WORK TO BE COMPLETED:
In the entries that follow, which lines hold the string "Lattice"? List them.
··· RECORDS FOR THIS EXERCISE
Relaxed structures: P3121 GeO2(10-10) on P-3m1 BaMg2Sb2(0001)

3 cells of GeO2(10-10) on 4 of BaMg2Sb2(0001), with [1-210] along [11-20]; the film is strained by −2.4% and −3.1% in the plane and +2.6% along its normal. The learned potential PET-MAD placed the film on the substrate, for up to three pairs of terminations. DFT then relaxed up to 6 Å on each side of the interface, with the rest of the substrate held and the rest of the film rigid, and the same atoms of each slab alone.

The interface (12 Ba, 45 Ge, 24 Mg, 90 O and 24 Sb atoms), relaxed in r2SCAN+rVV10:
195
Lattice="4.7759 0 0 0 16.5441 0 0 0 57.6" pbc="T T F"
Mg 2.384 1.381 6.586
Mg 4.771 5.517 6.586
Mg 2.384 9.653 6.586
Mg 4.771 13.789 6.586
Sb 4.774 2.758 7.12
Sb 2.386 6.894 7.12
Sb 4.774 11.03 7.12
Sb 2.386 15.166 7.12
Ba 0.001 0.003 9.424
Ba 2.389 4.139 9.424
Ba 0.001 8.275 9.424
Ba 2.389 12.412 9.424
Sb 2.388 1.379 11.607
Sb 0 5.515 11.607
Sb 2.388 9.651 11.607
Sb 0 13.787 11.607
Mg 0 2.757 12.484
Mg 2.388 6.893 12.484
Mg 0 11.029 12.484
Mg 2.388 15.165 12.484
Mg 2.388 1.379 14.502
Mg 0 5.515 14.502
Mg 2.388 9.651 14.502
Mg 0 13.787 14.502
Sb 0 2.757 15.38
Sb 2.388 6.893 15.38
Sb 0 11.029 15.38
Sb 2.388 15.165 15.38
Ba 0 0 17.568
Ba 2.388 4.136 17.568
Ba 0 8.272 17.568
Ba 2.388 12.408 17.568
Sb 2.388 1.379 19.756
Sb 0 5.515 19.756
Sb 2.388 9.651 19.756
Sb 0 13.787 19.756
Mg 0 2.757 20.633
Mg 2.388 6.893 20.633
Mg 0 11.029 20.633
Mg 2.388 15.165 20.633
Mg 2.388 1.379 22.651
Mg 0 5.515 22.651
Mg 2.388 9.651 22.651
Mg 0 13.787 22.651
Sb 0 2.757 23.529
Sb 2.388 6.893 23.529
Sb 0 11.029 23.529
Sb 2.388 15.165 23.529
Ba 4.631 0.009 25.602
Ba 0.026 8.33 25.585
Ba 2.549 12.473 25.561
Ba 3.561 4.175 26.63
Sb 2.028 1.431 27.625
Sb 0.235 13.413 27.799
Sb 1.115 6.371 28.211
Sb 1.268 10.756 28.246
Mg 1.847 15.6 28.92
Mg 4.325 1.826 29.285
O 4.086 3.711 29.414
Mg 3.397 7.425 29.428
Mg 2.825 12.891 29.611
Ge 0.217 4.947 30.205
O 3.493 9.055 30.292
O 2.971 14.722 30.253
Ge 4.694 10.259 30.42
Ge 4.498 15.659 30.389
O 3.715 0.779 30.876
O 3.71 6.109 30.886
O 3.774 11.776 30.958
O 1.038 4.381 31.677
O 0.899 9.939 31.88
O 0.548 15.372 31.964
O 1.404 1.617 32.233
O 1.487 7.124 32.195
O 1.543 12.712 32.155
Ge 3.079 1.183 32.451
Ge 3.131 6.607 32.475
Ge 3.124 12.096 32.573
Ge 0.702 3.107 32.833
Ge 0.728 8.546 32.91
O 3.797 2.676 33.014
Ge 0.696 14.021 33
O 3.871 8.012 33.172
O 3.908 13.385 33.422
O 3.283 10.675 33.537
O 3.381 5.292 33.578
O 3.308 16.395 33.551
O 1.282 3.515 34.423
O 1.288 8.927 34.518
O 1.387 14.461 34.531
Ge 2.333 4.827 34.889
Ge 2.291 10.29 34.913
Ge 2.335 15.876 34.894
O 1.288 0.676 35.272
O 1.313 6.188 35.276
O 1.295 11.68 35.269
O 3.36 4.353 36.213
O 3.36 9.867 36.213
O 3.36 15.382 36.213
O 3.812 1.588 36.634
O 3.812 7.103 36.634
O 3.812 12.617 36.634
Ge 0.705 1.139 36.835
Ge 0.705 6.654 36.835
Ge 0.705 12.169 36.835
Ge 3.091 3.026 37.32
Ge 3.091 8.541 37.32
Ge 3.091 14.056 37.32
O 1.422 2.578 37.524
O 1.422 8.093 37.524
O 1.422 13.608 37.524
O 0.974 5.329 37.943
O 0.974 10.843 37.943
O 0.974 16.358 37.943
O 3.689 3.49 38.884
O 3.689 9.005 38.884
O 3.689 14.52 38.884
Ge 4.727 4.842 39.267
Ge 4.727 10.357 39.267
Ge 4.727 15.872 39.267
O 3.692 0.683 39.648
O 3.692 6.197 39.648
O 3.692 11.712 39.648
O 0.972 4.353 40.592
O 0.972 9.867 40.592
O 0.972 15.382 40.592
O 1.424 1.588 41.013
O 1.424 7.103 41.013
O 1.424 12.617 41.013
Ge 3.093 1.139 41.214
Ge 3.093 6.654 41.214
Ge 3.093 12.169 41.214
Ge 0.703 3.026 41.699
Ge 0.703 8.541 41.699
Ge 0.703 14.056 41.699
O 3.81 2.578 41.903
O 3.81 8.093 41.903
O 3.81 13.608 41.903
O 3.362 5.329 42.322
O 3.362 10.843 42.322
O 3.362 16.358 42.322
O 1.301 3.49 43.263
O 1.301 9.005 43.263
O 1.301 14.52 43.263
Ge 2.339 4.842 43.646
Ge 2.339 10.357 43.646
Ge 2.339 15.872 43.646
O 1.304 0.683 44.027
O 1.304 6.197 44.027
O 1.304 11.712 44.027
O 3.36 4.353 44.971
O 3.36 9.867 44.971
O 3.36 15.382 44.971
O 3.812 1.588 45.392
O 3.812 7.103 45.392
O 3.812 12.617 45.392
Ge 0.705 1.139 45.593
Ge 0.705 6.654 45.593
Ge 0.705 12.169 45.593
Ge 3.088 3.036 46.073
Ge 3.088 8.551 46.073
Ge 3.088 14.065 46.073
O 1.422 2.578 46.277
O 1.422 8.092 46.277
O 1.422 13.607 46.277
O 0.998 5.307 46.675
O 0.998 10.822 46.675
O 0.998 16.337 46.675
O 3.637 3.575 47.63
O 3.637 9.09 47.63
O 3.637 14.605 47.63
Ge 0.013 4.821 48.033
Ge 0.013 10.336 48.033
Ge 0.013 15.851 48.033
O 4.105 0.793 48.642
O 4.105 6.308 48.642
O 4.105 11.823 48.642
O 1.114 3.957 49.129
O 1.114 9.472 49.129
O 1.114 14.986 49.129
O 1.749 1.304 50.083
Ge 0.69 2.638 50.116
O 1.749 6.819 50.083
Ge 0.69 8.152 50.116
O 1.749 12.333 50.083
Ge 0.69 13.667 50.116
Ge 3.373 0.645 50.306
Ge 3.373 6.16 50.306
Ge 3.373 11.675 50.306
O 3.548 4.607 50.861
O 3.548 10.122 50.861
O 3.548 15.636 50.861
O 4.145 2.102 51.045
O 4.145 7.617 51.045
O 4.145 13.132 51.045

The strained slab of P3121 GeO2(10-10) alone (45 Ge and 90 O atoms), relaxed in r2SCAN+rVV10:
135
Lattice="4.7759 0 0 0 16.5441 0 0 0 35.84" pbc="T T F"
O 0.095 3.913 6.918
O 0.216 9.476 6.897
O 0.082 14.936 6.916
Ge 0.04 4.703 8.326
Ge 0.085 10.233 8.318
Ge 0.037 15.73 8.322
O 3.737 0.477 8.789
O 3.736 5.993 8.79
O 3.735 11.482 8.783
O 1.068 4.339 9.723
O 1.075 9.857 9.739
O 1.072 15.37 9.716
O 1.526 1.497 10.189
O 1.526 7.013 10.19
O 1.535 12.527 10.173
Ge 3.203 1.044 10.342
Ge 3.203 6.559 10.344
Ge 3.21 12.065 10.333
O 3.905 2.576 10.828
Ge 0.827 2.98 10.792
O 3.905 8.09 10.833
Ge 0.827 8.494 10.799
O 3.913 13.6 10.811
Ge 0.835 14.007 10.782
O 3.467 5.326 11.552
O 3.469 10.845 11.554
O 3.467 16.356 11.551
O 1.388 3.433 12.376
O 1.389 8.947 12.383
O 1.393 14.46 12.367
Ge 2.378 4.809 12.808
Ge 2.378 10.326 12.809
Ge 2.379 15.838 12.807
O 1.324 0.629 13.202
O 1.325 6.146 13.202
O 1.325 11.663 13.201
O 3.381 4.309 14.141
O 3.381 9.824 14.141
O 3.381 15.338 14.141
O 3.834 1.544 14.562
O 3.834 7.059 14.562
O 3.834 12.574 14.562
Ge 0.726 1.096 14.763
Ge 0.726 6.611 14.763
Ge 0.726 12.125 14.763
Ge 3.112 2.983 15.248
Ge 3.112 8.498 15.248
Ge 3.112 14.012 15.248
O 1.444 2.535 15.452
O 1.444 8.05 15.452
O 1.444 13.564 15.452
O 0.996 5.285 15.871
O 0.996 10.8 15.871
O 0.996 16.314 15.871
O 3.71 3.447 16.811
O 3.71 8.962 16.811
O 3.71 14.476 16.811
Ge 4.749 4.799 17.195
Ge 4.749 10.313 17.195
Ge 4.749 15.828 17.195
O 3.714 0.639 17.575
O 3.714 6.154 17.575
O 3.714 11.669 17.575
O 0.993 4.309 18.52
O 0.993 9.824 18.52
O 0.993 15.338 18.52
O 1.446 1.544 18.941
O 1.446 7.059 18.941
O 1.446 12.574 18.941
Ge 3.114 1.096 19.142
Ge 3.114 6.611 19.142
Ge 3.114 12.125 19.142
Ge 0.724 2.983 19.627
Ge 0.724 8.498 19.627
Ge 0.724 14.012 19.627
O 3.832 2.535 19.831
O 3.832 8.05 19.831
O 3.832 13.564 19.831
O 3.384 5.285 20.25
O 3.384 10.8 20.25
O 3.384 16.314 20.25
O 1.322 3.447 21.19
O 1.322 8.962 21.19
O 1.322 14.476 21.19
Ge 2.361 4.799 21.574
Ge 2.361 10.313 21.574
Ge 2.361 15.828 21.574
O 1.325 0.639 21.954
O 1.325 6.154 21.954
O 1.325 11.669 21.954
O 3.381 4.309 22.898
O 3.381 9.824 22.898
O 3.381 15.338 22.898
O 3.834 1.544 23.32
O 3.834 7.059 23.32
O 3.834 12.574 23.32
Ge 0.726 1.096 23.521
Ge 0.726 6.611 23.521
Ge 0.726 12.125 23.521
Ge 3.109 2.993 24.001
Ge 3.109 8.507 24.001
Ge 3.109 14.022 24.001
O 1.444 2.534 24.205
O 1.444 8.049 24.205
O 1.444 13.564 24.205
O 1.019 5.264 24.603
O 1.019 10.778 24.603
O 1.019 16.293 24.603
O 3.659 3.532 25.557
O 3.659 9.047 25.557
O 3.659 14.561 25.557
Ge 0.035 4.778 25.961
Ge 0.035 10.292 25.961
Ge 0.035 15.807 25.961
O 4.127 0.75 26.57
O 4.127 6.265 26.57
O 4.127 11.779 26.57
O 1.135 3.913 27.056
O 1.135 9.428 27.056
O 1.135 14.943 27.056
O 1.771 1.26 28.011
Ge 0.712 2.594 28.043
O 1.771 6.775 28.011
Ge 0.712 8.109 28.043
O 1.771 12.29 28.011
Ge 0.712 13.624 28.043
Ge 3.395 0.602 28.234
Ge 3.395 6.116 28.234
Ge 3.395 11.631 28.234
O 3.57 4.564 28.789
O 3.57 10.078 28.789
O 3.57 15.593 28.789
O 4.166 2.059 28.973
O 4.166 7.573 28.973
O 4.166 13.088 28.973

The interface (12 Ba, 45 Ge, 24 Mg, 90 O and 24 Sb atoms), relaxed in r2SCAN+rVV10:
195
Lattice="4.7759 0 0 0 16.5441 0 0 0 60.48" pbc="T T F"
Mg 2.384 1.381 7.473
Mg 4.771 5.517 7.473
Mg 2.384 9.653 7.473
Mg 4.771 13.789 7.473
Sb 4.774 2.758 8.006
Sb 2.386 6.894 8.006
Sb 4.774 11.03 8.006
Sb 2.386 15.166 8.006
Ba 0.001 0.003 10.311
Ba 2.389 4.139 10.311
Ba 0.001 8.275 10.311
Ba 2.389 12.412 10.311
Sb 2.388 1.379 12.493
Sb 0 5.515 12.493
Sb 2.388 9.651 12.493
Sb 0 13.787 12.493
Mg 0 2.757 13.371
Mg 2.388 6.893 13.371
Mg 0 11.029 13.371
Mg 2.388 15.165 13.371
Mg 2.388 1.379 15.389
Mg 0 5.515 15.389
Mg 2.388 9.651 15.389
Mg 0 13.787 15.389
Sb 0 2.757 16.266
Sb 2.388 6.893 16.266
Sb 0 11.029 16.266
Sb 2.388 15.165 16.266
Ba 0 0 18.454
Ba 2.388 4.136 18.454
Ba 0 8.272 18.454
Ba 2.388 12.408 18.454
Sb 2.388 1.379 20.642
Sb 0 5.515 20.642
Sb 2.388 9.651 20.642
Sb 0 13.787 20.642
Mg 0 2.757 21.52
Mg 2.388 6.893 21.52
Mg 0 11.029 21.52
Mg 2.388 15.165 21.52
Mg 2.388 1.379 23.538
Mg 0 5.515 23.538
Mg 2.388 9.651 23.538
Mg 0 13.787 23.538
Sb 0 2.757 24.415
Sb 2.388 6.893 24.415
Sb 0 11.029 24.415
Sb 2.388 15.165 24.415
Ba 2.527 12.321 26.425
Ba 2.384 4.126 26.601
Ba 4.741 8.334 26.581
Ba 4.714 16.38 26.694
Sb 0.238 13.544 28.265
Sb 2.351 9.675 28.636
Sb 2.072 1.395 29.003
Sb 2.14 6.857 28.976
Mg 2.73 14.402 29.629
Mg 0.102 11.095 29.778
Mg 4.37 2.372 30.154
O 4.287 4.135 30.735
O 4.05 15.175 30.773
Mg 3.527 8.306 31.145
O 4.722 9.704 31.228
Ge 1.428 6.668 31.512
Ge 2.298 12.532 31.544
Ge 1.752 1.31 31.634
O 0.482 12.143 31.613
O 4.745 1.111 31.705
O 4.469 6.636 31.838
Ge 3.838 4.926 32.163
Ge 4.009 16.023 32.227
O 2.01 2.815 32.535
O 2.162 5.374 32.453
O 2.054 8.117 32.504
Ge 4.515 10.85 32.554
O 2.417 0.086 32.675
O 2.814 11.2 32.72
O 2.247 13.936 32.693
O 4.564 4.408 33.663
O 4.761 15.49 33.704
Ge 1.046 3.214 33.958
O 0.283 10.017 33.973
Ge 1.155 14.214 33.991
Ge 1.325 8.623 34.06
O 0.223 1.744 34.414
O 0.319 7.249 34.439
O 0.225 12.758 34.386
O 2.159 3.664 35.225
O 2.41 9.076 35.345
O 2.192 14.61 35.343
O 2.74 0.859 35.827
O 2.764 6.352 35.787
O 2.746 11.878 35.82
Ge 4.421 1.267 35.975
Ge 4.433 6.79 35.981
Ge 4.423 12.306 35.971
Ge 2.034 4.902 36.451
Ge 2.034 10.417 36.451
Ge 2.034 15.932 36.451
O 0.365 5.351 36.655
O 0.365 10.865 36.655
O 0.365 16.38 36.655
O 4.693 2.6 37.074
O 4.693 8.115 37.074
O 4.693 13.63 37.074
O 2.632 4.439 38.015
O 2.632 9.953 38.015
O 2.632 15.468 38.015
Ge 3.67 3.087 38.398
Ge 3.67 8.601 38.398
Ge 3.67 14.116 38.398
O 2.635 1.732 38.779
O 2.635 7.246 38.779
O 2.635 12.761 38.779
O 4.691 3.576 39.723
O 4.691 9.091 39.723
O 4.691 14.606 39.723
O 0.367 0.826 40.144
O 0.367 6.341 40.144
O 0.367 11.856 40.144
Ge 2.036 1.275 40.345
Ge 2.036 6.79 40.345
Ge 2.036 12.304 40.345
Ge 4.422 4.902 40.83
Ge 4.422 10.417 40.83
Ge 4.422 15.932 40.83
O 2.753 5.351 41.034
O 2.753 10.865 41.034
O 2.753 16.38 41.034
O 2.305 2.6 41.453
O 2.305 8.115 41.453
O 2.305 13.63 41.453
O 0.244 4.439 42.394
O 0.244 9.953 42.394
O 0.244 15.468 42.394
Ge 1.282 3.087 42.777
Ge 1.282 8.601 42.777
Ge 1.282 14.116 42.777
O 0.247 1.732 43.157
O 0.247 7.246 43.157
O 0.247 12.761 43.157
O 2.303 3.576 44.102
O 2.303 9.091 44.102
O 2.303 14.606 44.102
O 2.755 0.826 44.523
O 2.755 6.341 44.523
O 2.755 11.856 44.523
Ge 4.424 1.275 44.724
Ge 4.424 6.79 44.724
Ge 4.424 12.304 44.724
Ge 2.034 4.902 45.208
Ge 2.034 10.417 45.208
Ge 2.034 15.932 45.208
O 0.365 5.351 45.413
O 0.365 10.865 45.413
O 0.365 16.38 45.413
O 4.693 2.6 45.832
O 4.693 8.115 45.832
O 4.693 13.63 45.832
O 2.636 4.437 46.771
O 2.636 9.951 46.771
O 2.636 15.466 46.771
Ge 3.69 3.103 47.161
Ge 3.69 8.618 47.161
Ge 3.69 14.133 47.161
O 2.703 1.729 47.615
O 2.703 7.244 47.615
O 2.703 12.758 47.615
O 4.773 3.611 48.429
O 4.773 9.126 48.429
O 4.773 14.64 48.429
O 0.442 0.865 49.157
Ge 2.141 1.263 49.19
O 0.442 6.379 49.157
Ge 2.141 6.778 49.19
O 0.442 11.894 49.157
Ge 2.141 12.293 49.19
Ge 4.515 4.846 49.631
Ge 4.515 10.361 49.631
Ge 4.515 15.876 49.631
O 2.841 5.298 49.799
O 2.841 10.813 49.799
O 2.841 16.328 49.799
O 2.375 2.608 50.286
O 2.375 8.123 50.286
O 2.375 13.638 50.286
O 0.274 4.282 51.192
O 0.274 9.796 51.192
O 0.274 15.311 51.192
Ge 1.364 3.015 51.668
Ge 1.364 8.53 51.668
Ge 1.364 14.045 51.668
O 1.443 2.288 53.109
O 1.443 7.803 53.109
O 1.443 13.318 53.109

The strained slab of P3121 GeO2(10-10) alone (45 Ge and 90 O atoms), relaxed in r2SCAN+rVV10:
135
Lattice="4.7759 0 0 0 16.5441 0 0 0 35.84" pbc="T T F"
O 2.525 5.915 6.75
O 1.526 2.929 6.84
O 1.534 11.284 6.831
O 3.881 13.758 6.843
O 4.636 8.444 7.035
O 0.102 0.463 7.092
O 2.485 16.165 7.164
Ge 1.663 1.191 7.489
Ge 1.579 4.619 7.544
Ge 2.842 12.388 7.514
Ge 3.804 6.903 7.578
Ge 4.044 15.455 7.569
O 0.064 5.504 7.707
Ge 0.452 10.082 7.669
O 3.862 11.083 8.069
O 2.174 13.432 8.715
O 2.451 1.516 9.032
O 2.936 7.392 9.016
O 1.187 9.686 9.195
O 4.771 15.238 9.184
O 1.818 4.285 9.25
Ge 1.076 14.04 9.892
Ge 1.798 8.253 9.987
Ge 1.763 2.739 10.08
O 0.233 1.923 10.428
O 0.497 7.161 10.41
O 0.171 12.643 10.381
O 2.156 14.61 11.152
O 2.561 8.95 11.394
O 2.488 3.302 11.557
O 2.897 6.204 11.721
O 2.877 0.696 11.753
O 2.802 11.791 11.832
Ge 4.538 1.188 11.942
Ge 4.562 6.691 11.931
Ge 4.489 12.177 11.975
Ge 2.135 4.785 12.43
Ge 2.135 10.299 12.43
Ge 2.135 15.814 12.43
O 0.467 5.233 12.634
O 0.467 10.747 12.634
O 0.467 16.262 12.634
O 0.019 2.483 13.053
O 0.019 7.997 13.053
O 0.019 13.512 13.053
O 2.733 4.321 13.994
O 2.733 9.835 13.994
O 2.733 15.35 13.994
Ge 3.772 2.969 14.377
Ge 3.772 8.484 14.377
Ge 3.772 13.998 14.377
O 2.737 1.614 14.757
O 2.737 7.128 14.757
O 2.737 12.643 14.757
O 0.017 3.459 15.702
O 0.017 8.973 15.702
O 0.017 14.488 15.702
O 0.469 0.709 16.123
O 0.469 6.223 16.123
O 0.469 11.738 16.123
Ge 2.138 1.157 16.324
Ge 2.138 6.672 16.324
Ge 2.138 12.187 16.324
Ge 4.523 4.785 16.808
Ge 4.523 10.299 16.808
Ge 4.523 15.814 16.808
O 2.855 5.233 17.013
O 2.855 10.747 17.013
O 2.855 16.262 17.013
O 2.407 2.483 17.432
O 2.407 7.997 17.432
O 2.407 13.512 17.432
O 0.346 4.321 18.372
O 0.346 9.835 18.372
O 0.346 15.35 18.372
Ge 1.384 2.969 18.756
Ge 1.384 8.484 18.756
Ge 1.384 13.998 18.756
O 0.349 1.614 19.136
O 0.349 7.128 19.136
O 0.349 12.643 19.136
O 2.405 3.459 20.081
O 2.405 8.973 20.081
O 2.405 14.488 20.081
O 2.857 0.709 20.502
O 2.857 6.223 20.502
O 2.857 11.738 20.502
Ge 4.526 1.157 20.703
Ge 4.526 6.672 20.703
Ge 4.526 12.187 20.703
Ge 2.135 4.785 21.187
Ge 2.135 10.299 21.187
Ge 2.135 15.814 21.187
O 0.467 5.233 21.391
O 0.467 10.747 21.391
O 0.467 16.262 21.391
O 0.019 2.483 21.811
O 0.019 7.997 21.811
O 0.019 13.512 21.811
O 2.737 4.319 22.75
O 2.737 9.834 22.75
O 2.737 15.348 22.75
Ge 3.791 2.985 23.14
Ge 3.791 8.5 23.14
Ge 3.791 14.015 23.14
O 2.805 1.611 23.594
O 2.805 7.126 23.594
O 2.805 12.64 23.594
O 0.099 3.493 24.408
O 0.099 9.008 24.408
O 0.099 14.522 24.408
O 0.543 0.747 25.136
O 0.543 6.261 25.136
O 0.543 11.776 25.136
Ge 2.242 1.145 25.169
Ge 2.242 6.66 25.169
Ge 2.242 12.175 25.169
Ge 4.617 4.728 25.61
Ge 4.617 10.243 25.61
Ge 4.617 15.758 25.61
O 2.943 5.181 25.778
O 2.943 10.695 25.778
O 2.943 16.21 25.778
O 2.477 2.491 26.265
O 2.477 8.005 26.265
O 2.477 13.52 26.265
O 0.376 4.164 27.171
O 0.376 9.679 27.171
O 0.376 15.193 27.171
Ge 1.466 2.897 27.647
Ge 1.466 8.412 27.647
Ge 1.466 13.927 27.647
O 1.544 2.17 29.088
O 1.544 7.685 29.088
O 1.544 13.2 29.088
······
EXERCISE OUTPUT:
Lattice="4.7759 0 0 0 16.5441 0 0 0 57.6" pbc="T T F"
Lattice="4.7759 0 0 0 16.5441 0 0 0 35.84" pbc="T T F"
Lattice="4.7759 0 0 0 16.5441 0 0 0 60.48" pbc="T T F"
Lattice="4.7759 0 0 0 16.5441 0 0 0 35.84" pbc="T T F"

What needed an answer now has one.